### Work instructions
Reproduce every record below, character by character.

Extracted records

Relaxed structures from a DFT study of an ordered monolayer of the alkene C13H26 (Si-H* + R-CH=CH2 → Si-CH2CH2R*, R = undecyl) on Si(111), with one H on each top Si atom

They can include metastable forms, forms that only their symmetry keeps from distorting, and reference structures, such as a clean host or a free molecule. Many lattices were held, and may come from another functional. Learned potentials proposed many of the starting structures, and made any amorphous part.

A slab (26 C, 58 H and 18 Si atoms), relaxed in rev-vdW-DF2 with the first 9 atoms held:
102
Lattice="-5.7655 3.3287 0 -5.7655 -3.3287 0 0 0 48" pbc="T T F"
H -3.844 -2.219 1
H -5.766 1.11 1
H -1.922 1.11 1
Si -3.844 -2.219 2.496
Si -5.766 1.11 2.496
Si -1.922 1.11 2.496
Si -7.687 0 3.28
Si -3.844 0 3.28
Si 0 0 3.28
Si -5.764 -3.322 5.634
Si -7.674 0.012 5.631
Si -3.853 -0.017 5.644
Si -9.593 -1.112 6.376
Si -1.913 -1.097 6.442
Si -5.786 -1.118 6.47
Si -9.568 -1.11 8.706
Si -1.909 -1.09 8.806
Si -5.801 -1.137 8.851
Si -9.603 1.092 9.522
Si -5.706 1.125 9.5
Si -1.985 1.101 9.695
H -5.527 1.18 10.997
C -9.531 1.052 11.425
H -7.548 0.182 11.531
C -2.333 1.058 11.621
H -7.568 1.917 11.628
H -4.292 -1.389 11.82
H -10.098 0.177 11.787
H -2.994 0.192 11.789
H -8.717 -1.393 11.863
C -8.113 1.023 11.965
H -0.49 0.115 12.219
H -6.218 -1.464 12.265
C -6.852 -2.332 12.513
H -6.071 0.089 13.544
C -8.044 0.954 13.479
H -6.082 1.835 13.56
H -8.58 0.056 13.838
H -2.833 -1.519 13.909
C -7.019 -2.368 14.049
C -6.605 0.955 13.97
H -7.603 -1.499 14.391
H -5.07 -1.503 14.377
H -10.836 0.081 14.364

### Task output
Relaxed structures from a DFT study of an ordered monolayer of the alkene C13H26 (Si-H* + R-CH=CH2 → Si-CH2CH2R*, R = undecyl) on Si(111), with one H on each top Si atom

They can include metastable forms, forms that only their symmetry keeps from distorting, and reference structures, such as a clean host or a free molecule. Many lattices were held, and may come from another functional. Learned potentials proposed many of the starting structures, and made any amorphous part.

A slab (26 C, 58 H and 18 Si atoms), relaxed in rev-vdW-DF2 with the first 9 atoms held:
102
Lattice="-5.7655 3.3287 0 -5.7655 -3.3287 0 0 0 48" pbc="T T F"
H -3.844 -2.219 1
H -5.766 1.11 1
H -1.922 1.11 1
Si -3.844 -2.219 2.496
Si -5.766 1.11 2.496
Si -1.922 1.11 2.496
Si -7.687 0 3.28
Si -3.844 0 3.28
Si 0 0 3.28
Si -5.764 -3.322 5.634
Si -7.674 0.012 5.631
Si -3.853 -0.017 5.644
Si -9.593 -1.112 6.376
Si -1.913 -1.097 6.442
Si -5.786 -1.118 6.47
Si -9.568 -1.11 8.706
Si -1.909 -1.09 8.806
Si -5.801 -1.137 8.851
Si -9.603 1.092 9.522
Si -5.706 1.125 9.5
Si -1.985 1.101 9.695
H -5.527 1.18 10.997
C -9.531 1.052 11.425
H -7.548 0.182 11.531
C -2.333 1.058 11.621
H -7.568 1.917 11.628
H -4.292 -1.389 11.82
H -10.098 0.177 11.787
H -2.994 0.192 11.789
H -8.717 -1.393 11.863
C -8.113 1.023 11.965
H -0.49 0.115 12.219
H -6.218 -1.464 12.265
C -6.852 -2.332 12.513
H -6.071 0.089 13.544
C -8.044 0.954 13.479
H -6.082 1.835 13.56
H -8.58 0.056 13.838
H -2.833 -1.519 13.909
C -7.019 -2.368 14.049
C -6.605 0.955 13.97
H -7.603 -1.499 14.391
H -5.07 -1.503 14.377
H -10.836 0.081 14.364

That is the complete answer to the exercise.